Problem description:
Write the material out again, line by line, exactly as it is.

Listed records:
## RbAuI2Br2 [#14]
HSE06 results
computed E_g^dir: 1.70 eV

## Sr3Au2Te2 [#166]
r2SCAN, from the Fermi surface results
⟨ħω_p⟩: 1.98 eV

## Na6MgCH4Cl8 [#216]
HSE06 results
computed E_gap: 6.4 eV

## AcAl2 [P63/mmc]
r2SCAN, from the optical spectrum results
intraband plasma frequency: 3.96 eV

## KAgBr2 [#166]
r2SCAN results
crystal density: 4.35 g/cm³
ΔE vs. competing phases: 33 meV/atom

## ThSb [Fm-3m]
r2SCAN results
magnetic moment: 0.0 μB per atom

## HfGeO4 [#88]
r2SCAN results
crystal density: 8.45 g/cm³
ΔE vs. competing phases: -14 meV/atom

## Tl3BiBr6 [#84]
HSE06 results
computed E_g^dir: 3.36 eV
computed band gap with SOC: 2.42 eV

## Rb2TiPdAs2 [#115]
r2SCAN+rVV10 results
cell volume per atom: 26 A^3/atom

## Ca2ZnAl3 [#166]
r2SCAN, for the best-conducting or the mean polarisation results
lowest plasmon energy ħω_p (highest-conductivity or averaged polarization): 13.03 eV

## Yb2AlGe2 [#127]
PBEsol, at 300 K with vibrations results
finite-temperature volume V at 300 K (DFT-PBEsol, vibrations included): 20.70 A^3/atom

## Hg2CdI6 [#21]
rev-vdW-DF2 results
crystal density: 5.77 g/cm³

## Sc2(HPO3)3 [#176]
r2SCAN results
formation enthalpy: -2.4 eV/atom

## delafossite CuFeO2 [#166]
r2SCAN+U results
m_e*: 1.81 m_0

## ordered Cs0.5Rb0.5Br3 [#166]
r2SCAN with independent particles and HSE06's gap, where absorption reaches 1 per μm results
remark: by direct transitions alone, 0.22 eV above the indirect gap
E(α = 1 μm⁻¹): 3.33 eV

## YCoC2 [#38]
r2SCAN+rVV10 results
magnetic moment: 0.0 μB per atom

## ThNF [#166]
r2SCAN results
cell volume per atom: 16 A^3/atom

## Ra2AcTaO6 [#12]
G0W0 from r2SCAN results
lowest direct E_g^QP (G0W0 from r2SCAN): 5.53 eV
energy difference between the lowest direct and fundamental quasiparticle gaps (G₀W₀, r²SCAN starting point): 0.11 eV

## CsAsO2 [#57]
HSE06 results
computed E_g^dir: 5.11 eV

## Pd3P2S8 [#164]
r2SCAN+rVV10 results
lattice thermal conductivity along the least conductive direction at 300 K (BTE, r2SCAN): 2.37 W/mK
relative coherence contribution to the lattice thermal conductivity at 300 K (BTE, r2SCAN): 3 %
r2SCAN+vdW average phonon linewidth-to-frequency ratio at 300 K: 0.8 %
κ_L,max/κ_L,min (r2SCAN+vdW, 300 K): 1.3
phonon mean free path at 50% cumulative lattice thermal conductivity at 300 K (BTE, r2SCAN): 36.7 nm
average lattice thermal conductivity κ_L at 300 K without isotope scattering (Boltzmann transport equation, r2SCAN): 2.85 W/mK

## Ta3Ru4Rh2B6 [#1]
r2SCAN results
cell volume per atom: 11 A^3/atom

## AgIr2S4 [Fd-3m]
r2SCAN results
crystal density: 7.94 g/cm³
ΔE vs. competing phases: 20 meV/atom
cohesion energy: 4.56 eV/atom
density of states at the Fermi energy: 0.75 per eV per atom

## CaPbF4 [I41/amd]
r2SCAN+rVV10 results
highest Γ-point phonon frequency without LO–TO splitting: 366 1/cm
dominant Raman peak position (120–400 cm⁻¹ window): 293 1/cm
absolute Raman efficiency of the dominant line in the 120–400 cm⁻¹ window: 8.8 10⁻⁹ per cm and steradian
total Raman dS/dΩ (non-LO modes, 120–400 cm⁻¹): 37.9 10⁻⁹ per cm and steradian
fraction of the full spectrum's integrated Raman intensity due to the strongest line from 120 to 400 cm⁻¹: 22 %

## NaH [#225]
r2SCAN results
crystal density: 1.44 g/cm³
ΔE vs. competing phases: -284 meV/atom
observed: density = 1.36 g/cm³ (298 K)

Your response:
## RbAuI2Br2 [#14]
HSE06 results
computed E_g^dir: 1.70 eV

## Sr3Au2Te2 [#166]
r2SCAN, from the Fermi surface results
⟨ħω_p⟩: 1.98 eV

## Na6MgCH4Cl8 [#216]
HSE06 results
computed E_gap: 6.4 eV

## AcAl2 [P63/mmc]
r2SCAN, from the optical spectrum results
intraband plasma frequency: 3.96 eV

## KAgBr2 [#166]
r2SCAN results
crystal density: 4.35 g/cm³
ΔE vs. competing phases: 33 meV/atom

## ThSb [Fm-3m]
r2SCAN results
magnetic moment: 0.0 μB per atom

## HfGeO4 [#88]
r2SCAN results
crystal density: 8.45 g/cm³
ΔE vs. competing phases: -14 meV/atom

## Tl3BiBr6 [#84]
HSE06 results
computed E_g^dir: 3.36 eV
computed band gap with SOC: 2.42 eV

## Rb2TiPdAs2 [#115]
r2SCAN+rVV10 results
cell volume per atom: 26 A^3/atom

## Ca2ZnAl3 [#166]
r2SCAN, for the best-conducting or the mean polarisation results
lowest plasmon energy ħω_p (highest-conductivity or averaged polarization): 13.03 eV

## Yb2AlGe2 [#127]
PBEsol, at 300 K with vibrations results
finite-temperature volume V at 300 K (DFT-PBEsol, vibrations included): 20.70 A^3/atom

## Hg2CdI6 [#21]
rev-vdW-DF2 results
crystal density: 5.77 g/cm³

## Sc2(HPO3)3 [#176]
r2SCAN results
formation enthalpy: -2.4 eV/atom

## delafossite CuFeO2 [#166]
r2SCAN+U results
m_e*: 1.81 m_0

## ordered Cs0.5Rb0.5Br3 [#166]
r2SCAN with independent particles and HSE06's gap, where absorption reaches 1 per μm results
remark: by direct transitions alone, 0.22 eV above the indirect gap
E(α = 1 μm⁻¹): 3.33 eV

## YCoC2 [#38]
r2SCAN+rVV10 results
magnetic moment: 0.0 μB per atom

## ThNF [#166]
r2SCAN results
cell volume per atom: 16 A^3/atom

## Ra2AcTaO6 [#12]
G0W0 from r2SCAN results
lowest direct E_g^QP (G0W0 from r2SCAN): 5.53 eV
energy difference between the lowest direct and fundamental quasiparticle gaps (G₀W₀, r²SCAN starting point): 0.11 eV

## CsAsO2 [#57]
HSE06 results
computed E_g^dir: 5.11 eV

## Pd3P2S8 [#164]
r2SCAN+rVV10 results
lattice thermal conductivity along the least conductive direction at 300 K (BTE, r2SCAN): 2.37 W/mK
relative coherence contribution to the lattice thermal conductivity at 300 K (BTE, r2SCAN): 3 %
r2SCAN+vdW average phonon linewidth-to-frequency ratio at 300 K: 0.8 %
κ_L,max/κ_L,min (r2SCAN+vdW, 300 K): 1.3
phonon mean free path at 50% cumulative lattice thermal conductivity at 300 K (BTE, r2SCAN): 36.7 nm
average lattice thermal conductivity κ_L at 300 K without isotope scattering (Boltzmann transport equation, r2SCAN): 2.85 W/mK

## Ta3Ru4Rh2B6 [#1]
r2SCAN results
cell volume per atom: 11 A^3/atom

## AgIr2S4 [Fd-3m]
r2SCAN results
crystal density: 7.94 g/cm³
ΔE vs. competing phases: 20 meV/atom
cohesion energy: 4.56 eV/atom
density of states at the Fermi energy: 0.75 per eV per atom

## CaPbF4 [I41/amd]
r2SCAN+rVV10 results
highest Γ-point phonon frequency without LO–TO splitting: 366 1/cm
dominant Raman peak position (120–400 cm⁻¹ window): 293 1/cm
absolute Raman efficiency of the dominant line in the 120–400 cm⁻¹ window: 8.8 10⁻⁹ per cm and steradian
total Raman dS/dΩ (non-LO modes, 120–400 cm⁻¹): 37.9 10⁻⁹ per cm and steradian
fraction of the full spectrum's integrated Raman intensity due to the strongest line from 120 to 400 cm⁻¹: 22 %

## NaH [#225]
r2SCAN results
crystal density: 1.44 g/cm³
ΔE vs. competing phases: -284 meV/atom
observed: density = 1.36 g/cm³ (298 K)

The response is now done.